### Work to be completed:
For this exercise, restate word for word only the lines from the first line of the data to the line containing "AgAuF4 & C2/m".

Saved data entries
DFT results

Formula & Symmetry & Theory & Result \\
\hline
Cs$_2$SiI$_6$ & Fm$\bar{3}$m & HSE06 under pressure (with r²SCAN+rVV10's cells and pressures) & volume deformation potential a$_V$ of the HSE06 gap 3.21 eV; volume deformation potential a$_V$ of the smallest direct HSE06 gap 3.21 eV \\
Tl$_2$BrCl & R$\bar{3}$m & HSE06 under pressure (with r²SCAN+rVV10's cells and pressures) & volume deformation potential a$_V$ of the HSE06 gap 4.50 eV; volume deformation potential a$_V$ of the smallest direct HSE06 gap 4.50 eV \\
TlCuHfSe$_3$ & Cmcm & HSE06 under pressure (with r²SCAN's cells and pressures) & volume deformation potential a$_V$ of the HSE06 gap 0.23 eV; volume deformation potential a$_V$ of the smallest direct HSE06 gap 0.27 eV; abs(∂E$_g$/∂ln V) (HSE06) 0.23 eV \\
AgAuF4 & C2/m & HSE06 under pressure (with r²SCAN's cells and pressures) & volume deformation potential a$_V$ of the HSE06 gap 4.04 eV; volume deformation potential a$_V$ of the smallest direct HSE06 gap 3.59 eV \\
K$_2$NaSe$_2$Br & P6$_3$/mmc & HSE06 under pressure (with r²SCAN+rVV10's cells and pressures) & volume deformation potential a$_V$ of the HSE06 gap -0.74 eV; volume deformation potential a$_V$ of the smallest direct HSE06 gap -0.74 eV \\
K$_2$CdSn & Cmcm & HSE06 under pressure (with r²SCAN's cells and pressures) & volume deformation potential a$_V$ of the HSE06 gap 0.75 eV; volume deformation potential a$_V$ of the smallest direct HSE06 gap 0.21 eV \\
TlPt2Se3 & P-3m1 & HSE06 under pressure (with r²SCAN's cells and pressures) & volume deformation potential a$_V$ of the HSE06 gap 8.46 eV; volume deformation potential a$_V$ of the smallest direct HSE06 gap 4.49 eV; abs(∂E$_g$/∂ln V) (HSE06) 8.46 eV \\
CsKTe & Pbca & HSE06, on r²SCAN's cells & volume deformation potential a$_V$ of the HSE06 gap -1.53 eV; dE_g/dP (HSE06) 145.6 meV per GPa \\
cubic Cl6Na2Pt & Fm-3m, #225 & HSE06 under pressure (with r²SCAN+rVV10's cells and pressures) & volume deformation potential a$_V$ of the HSE06 gap 2.07 eV; volume deformation potential a$_V$ of the smallest direct HSE06 gap 2.07 eV \\
Cs$_2$CuAuO$_2$ & Fmmm & HSE06 under pressure (with r²SCAN's cells and pressures) & volume deformation potential a$_V$ of the HSE06 gap 1.08 eV; volume deformation potential a$_V$ of the smallest direct HSE06 gap 1.08 eV \\
TlBSe3 & Cc & HSE06 under pressure (with r²SCAN's cells and pressures) & volume deformation potential a$_V$ of the HSE06 gap 1.94 eV; volume deformation potential a$_V$ of the smallest direct HSE06 gap 0.99 eV; abs(∂E$_g$/∂ln V) (HSE06) 1.94 eV \\
Cd$_2$AuScTe$_4$ & R$\bar{3}$m & HSE06 under pressure (with r²SCAN's cells and pressures) & volume deformation potential a$_V$ of the HSE06 gap 3.35 eV \\
RbNaS & P4/nmm & HSE06 under pressure (with r²SCAN+rVV10's cells and pressures) & volume deformation potential a$_V$ of the HSE06 gap -4.21 eV; volume deformation potential a$_V$ of the smallest direct HSE06 gap -4.55 eV \\
Ba$_3$AlSb$_3$ & Cmce & HSE06, on r²SCAN+rVV10's cells & volume deformation potential a$_V$ of the HSE06 gap 1.36 eV; dE_g/dP (HSE06) -39.3 meV per GPa \\
anti-PbCl2-type Cs$_2$Se & - & HSE06 under pressure (with r²SCAN+rVV10's cells and pressures) & volume deformation potential a$_V$ of the HSE06 gap -2.89 eV; volume deformation potential a$_V$ of the smallest direct HSE06 gap -3.80 eV \\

### Exercise result:
DFT results

Formula & Symmetry & Theory & Result \\
\hline
Cs$_2$SiI$_6$ & Fm$\bar{3}$m & HSE06 under pressure (with r²SCAN+rVV10's cells and pressures) & volume deformation potential a$_V$ of the HSE06 gap 3.21 eV; volume deformation potential a$_V$ of the smallest direct HSE06 gap 3.21 eV \\
Tl$_2$BrCl & R$\bar{3}$m & HSE06 under pressure (with r²SCAN+rVV10's cells and pressures) & volume deformation potential a$_V$ of the HSE06 gap 4.50 eV; volume deformation potential a$_V$ of the smallest direct HSE06 gap 4.50 eV \\
TlCuHfSe$_3$ & Cmcm & HSE06 under pressure (with r²SCAN's cells and pressures) & volume deformation potential a$_V$ of the HSE06 gap 0.23 eV; volume deformation potential a$_V$ of the smallest direct HSE06 gap 0.27 eV; abs(∂E$_g$/∂ln V) (HSE06) 0.23 eV \\
AgAuF4 & C2/m & HSE06 under pressure (with r²SCAN's cells and pressures) & volume deformation potential a$_V$ of the HSE06 gap 4.04 eV; volume deformation potential a$_V$ of the smallest direct HSE06 gap 3.59 eV \\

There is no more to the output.